● TASK REQUIREMENTS:
Write out, without any change, the lines in the material below that run from the line with "Computed values" through the line with "GGA-PBEsol run on", both included.

- - - - -

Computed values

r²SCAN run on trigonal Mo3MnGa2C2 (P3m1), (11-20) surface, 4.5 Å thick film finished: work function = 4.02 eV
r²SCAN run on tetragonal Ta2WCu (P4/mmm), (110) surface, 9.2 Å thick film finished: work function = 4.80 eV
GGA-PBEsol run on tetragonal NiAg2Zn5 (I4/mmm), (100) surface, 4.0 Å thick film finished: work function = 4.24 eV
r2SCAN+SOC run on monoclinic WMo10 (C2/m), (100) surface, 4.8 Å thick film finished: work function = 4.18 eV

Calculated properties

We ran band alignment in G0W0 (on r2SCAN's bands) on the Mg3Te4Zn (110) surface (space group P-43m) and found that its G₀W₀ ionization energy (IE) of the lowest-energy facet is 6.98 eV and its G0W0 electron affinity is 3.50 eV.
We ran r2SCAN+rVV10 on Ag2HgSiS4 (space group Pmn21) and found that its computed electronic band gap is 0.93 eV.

- - - - -

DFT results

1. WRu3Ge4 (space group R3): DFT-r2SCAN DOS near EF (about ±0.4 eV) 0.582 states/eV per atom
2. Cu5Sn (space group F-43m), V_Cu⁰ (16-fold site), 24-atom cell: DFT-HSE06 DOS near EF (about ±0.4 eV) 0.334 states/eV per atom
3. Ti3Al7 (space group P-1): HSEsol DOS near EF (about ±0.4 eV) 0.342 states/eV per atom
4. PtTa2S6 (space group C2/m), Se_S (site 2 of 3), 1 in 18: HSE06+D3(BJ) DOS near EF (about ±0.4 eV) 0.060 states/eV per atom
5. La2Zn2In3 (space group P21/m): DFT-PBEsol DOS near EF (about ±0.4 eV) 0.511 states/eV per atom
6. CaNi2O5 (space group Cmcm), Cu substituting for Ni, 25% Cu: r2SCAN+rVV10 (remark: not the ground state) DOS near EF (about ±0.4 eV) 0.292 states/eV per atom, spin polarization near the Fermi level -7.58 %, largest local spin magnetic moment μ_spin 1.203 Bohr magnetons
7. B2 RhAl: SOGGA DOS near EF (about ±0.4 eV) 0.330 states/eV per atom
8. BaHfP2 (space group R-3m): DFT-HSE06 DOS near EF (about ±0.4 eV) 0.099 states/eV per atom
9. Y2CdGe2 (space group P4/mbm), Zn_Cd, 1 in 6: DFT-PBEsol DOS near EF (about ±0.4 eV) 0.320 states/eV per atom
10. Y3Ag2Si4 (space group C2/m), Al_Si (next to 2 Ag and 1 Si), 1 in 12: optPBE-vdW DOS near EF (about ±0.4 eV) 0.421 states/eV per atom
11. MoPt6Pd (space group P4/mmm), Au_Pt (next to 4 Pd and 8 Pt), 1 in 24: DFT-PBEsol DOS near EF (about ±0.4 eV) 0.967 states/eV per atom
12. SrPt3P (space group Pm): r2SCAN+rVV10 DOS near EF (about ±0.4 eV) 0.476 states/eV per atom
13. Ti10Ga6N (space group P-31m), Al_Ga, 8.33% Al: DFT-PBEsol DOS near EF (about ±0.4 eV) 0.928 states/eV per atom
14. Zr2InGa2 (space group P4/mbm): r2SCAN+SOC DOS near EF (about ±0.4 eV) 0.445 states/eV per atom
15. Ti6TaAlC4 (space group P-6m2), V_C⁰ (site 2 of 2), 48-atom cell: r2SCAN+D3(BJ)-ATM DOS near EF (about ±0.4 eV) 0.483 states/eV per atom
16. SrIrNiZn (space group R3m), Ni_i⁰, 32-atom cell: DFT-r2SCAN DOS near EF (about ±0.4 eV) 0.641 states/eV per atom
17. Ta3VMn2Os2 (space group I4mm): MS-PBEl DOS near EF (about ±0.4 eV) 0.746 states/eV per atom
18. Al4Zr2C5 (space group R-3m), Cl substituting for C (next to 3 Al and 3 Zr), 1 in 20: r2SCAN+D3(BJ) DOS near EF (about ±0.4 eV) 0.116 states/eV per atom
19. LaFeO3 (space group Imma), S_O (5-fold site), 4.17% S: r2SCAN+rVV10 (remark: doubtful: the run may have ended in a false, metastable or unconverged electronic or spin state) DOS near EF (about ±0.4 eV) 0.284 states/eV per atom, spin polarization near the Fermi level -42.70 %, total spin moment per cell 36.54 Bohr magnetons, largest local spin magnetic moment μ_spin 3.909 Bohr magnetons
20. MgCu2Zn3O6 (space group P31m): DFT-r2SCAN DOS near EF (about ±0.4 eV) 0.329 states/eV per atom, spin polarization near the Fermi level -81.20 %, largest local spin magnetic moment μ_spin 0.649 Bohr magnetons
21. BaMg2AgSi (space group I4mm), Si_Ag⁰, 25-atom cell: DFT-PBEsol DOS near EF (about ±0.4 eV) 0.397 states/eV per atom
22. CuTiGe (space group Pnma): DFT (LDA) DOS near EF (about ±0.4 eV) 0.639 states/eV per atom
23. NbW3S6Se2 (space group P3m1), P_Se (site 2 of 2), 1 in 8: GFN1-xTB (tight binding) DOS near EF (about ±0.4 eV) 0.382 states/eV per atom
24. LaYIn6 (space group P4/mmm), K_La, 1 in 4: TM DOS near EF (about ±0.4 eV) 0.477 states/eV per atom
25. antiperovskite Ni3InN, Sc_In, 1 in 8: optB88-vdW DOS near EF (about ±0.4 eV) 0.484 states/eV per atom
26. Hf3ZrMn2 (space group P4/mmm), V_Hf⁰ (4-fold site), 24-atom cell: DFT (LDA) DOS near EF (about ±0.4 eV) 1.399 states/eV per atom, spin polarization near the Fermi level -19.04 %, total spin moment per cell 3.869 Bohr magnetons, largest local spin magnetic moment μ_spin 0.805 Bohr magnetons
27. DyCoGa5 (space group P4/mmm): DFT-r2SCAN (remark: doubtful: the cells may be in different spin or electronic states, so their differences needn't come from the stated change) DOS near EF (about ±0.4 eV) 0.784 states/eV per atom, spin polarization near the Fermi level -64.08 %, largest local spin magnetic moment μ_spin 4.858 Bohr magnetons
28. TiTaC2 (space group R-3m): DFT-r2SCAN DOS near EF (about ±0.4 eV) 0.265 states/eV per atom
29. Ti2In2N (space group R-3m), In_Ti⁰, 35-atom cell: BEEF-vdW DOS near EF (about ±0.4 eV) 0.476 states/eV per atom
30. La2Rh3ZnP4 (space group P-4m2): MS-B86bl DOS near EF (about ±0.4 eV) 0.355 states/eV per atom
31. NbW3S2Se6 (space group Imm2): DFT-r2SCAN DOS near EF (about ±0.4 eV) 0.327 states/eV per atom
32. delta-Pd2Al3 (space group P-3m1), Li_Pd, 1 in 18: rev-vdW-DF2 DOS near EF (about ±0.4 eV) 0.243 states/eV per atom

- - - - -

● TASK RESULT:
Computed values

r²SCAN run on trigonal Mo3MnGa2C2 (P3m1), (11-20) surface, 4.5 Å thick film finished: work function = 4.02 eV
r²SCAN run on tetragonal Ta2WCu (P4/mmm), (110) surface, 9.2 Å thick film finished: work function = 4.80 eV
GGA-PBEsol run on tetragonal NiAg2Zn5 (I4/mmm), (100) surface, 4.0 Å thick film finished: work function = 4.24 eV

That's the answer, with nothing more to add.